▶ _Work instruction_
Reproduce all of the data that follows, character for character.

▶ _Dataset extract_
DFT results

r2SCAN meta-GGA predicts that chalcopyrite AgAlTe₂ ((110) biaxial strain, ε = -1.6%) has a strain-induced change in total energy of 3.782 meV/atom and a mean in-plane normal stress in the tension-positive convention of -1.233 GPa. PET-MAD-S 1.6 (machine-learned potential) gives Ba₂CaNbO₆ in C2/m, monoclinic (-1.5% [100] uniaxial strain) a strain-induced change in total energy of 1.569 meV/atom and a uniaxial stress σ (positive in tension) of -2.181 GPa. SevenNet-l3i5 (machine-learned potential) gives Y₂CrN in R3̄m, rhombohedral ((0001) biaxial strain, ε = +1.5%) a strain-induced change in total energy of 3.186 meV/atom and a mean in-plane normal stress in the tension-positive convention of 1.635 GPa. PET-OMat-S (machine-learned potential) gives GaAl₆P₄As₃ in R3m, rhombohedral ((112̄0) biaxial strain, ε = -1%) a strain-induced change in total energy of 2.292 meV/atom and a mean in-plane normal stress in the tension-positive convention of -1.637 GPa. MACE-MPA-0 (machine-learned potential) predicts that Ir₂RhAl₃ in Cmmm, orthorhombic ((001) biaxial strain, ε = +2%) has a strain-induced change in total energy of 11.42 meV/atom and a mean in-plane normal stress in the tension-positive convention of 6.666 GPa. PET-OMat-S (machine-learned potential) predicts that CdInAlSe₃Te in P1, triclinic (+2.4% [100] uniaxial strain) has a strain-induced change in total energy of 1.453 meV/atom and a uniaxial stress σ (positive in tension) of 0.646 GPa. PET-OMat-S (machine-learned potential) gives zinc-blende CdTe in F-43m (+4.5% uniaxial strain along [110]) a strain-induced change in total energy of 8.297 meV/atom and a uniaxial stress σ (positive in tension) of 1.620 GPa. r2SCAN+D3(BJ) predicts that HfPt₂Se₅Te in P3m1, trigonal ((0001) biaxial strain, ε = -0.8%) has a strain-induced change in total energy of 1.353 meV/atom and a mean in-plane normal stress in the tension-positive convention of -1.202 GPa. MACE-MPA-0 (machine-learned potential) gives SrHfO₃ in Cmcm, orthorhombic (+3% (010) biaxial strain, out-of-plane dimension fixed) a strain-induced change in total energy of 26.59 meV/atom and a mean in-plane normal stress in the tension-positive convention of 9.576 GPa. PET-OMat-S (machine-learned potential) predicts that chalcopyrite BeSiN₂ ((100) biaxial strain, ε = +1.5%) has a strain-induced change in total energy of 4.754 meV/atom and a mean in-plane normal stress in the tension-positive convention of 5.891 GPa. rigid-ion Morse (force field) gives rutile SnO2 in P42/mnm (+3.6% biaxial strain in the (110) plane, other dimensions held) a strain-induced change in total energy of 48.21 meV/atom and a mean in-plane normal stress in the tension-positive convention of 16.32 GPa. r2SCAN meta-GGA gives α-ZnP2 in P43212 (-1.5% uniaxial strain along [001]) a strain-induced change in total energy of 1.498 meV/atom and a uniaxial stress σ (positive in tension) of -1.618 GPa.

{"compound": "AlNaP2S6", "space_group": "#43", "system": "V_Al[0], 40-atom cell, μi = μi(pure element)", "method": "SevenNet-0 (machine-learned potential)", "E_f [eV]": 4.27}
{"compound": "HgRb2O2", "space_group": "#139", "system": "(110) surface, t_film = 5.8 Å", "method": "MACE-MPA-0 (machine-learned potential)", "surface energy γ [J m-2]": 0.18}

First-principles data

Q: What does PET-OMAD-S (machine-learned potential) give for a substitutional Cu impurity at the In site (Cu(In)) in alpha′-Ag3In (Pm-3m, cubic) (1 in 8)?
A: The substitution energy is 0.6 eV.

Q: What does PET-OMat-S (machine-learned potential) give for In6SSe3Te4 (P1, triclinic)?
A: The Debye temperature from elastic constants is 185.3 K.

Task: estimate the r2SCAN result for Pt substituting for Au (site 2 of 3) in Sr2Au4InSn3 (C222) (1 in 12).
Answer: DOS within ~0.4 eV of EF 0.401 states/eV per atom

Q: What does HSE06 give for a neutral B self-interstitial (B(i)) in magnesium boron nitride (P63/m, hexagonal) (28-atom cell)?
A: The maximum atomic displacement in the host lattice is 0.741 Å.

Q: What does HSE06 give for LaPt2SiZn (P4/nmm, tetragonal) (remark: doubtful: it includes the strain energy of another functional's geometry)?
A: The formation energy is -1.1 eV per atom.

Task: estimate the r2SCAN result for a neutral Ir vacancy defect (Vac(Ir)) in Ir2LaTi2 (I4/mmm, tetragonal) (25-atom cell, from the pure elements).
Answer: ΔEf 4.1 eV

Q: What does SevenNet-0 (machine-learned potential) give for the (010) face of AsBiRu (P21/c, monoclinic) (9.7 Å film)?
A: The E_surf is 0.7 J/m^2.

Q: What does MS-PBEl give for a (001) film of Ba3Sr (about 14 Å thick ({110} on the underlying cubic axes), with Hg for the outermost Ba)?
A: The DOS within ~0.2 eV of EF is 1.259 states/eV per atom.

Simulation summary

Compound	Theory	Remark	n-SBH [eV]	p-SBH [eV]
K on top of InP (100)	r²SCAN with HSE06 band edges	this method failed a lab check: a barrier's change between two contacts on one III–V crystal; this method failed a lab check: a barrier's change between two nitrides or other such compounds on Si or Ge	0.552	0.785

▶ _Solution for this task_
DFT results

r2SCAN meta-GGA predicts that chalcopyrite AgAlTe₂ ((110) biaxial strain, ε = -1.6%) has a strain-induced change in total energy of 3.782 meV/atom and a mean in-plane normal stress in the tension-positive convention of -1.233 GPa. PET-MAD-S 1.6 (machine-learned potential) gives Ba₂CaNbO₆ in C2/m, monoclinic (-1.5% [100] uniaxial strain) a strain-induced change in total energy of 1.569 meV/atom and a uniaxial stress σ (positive in tension) of -2.181 GPa. SevenNet-l3i5 (machine-learned potential) gives Y₂CrN in R3̄m, rhombohedral ((0001) biaxial strain, ε = +1.5%) a strain-induced change in total energy of 3.186 meV/atom and a mean in-plane normal stress in the tension-positive convention of 1.635 GPa. PET-OMat-S (machine-learned potential) gives GaAl₆P₄As₃ in R3m, rhombohedral ((112̄0) biaxial strain, ε = -1%) a strain-induced change in total energy of 2.292 meV/atom and a mean in-plane normal stress in the tension-positive convention of -1.637 GPa. MACE-MPA-0 (machine-learned potential) predicts that Ir₂RhAl₃ in Cmmm, orthorhombic ((001) biaxial strain, ε = +2%) has a strain-induced change in total energy of 11.42 meV/atom and a mean in-plane normal stress in the tension-positive convention of 6.666 GPa. PET-OMat-S (machine-learned potential) predicts that CdInAlSe₃Te in P1, triclinic (+2.4% [100] uniaxial strain) has a strain-induced change in total energy of 1.453 meV/atom and a uniaxial stress σ (positive in tension) of 0.646 GPa. PET-OMat-S (machine-learned potential) gives zinc-blende CdTe in F-43m (+4.5% uniaxial strain along [110]) a strain-induced change in total energy of 8.297 meV/atom and a uniaxial stress σ (positive in tension) of 1.620 GPa. r2SCAN+D3(BJ) predicts that HfPt₂Se₅Te in P3m1, trigonal ((0001) biaxial strain, ε = -0.8%) has a strain-induced change in total energy of 1.353 meV/atom and a mean in-plane normal stress in the tension-positive convention of -1.202 GPa. MACE-MPA-0 (machine-learned potential) gives SrHfO₃ in Cmcm, orthorhombic (+3% (010) biaxial strain, out-of-plane dimension fixed) a strain-induced change in total energy of 26.59 meV/atom and a mean in-plane normal stress in the tension-positive convention of 9.576 GPa. PET-OMat-S (machine-learned potential) predicts that chalcopyrite BeSiN₂ ((100) biaxial strain, ε = +1.5%) has a strain-induced change in total energy of 4.754 meV/atom and a mean in-plane normal stress in the tension-positive convention of 5.891 GPa. rigid-ion Morse (force field) gives rutile SnO2 in P42/mnm (+3.6% biaxial strain in the (110) plane, other dimensions held) a strain-induced change in total energy of 48.21 meV/atom and a mean in-plane normal stress in the tension-positive convention of 16.32 GPa. r2SCAN meta-GGA gives α-ZnP2 in P43212 (-1.5% uniaxial strain along [001]) a strain-induced change in total energy of 1.498 meV/atom and a uniaxial stress σ (positive in tension) of -1.618 GPa.

{"compound": "AlNaP2S6", "space_group": "#43", "system": "V_Al[0], 40-atom cell, μi = μi(pure element)", "method": "SevenNet-0 (machine-learned potential)", "E_f [eV]": 4.27}
{"compound": "HgRb2O2", "space_group": "#139", "system": "(110) surface, t_film = 5.8 Å", "method": "MACE-MPA-0 (machine-learned potential)", "surface energy γ [J m-2]": 0.18}

First-principles data

Q: What does PET-OMAD-S (machine-learned potential) give for a substitutional Cu impurity at the In site (Cu(In)) in alpha′-Ag3In (Pm-3m, cubic) (1 in 8)?
A: The substitution energy is 0.6 eV.

Q: What does PET-OMat-S (machine-learned potential) give for In6SSe3Te4 (P1, triclinic)?
A: The Debye temperature from elastic constants is 185.3 K.

Task: estimate the r2SCAN result for Pt substituting for Au (site 2 of 3) in Sr2Au4InSn3 (C222) (1 in 12).
Answer: DOS within ~0.4 eV of EF 0.401 states/eV per atom

Q: What does HSE06 give for a neutral B self-interstitial (B(i)) in magnesium boron nitride (P63/m, hexagonal) (28-atom cell)?
A: The maximum atomic displacement in the host lattice is 0.741 Å.

Q: What does HSE06 give for LaPt2SiZn (P4/nmm, tetragonal) (remark: doubtful: it includes the strain energy of another functional's geometry)?
A: The formation energy is -1.1 eV per atom.

Task: estimate the r2SCAN result for a neutral Ir vacancy defect (Vac(Ir)) in Ir2LaTi2 (I4/mmm, tetragonal) (25-atom cell, from the pure elements).
Answer: ΔEf 4.1 eV

Q: What does SevenNet-0 (machine-learned potential) give for the (010) face of AsBiRu (P21/c, monoclinic) (9.7 Å film)?
A: The E_surf is 0.7 J/m^2.

Q: What does MS-PBEl give for a (001) film of Ba3Sr (about 14 Å thick ({110} on the underlying cubic axes), with Hg for the outermost Ba)?
A: The DOS within ~0.2 eV of EF is 1.259 states/eV per atom.

Simulation summary

Compound	Theory	Remark	n-SBH [eV]	p-SBH [eV]
K on top of InP (100)	r²SCAN with HSE06 band edges	this method failed a lab check: a barrier's change between two contacts on one III–V crystal; this method failed a lab check: a barrier's change between two nitrides or other such compounds on Si or Ge	0.552	0.785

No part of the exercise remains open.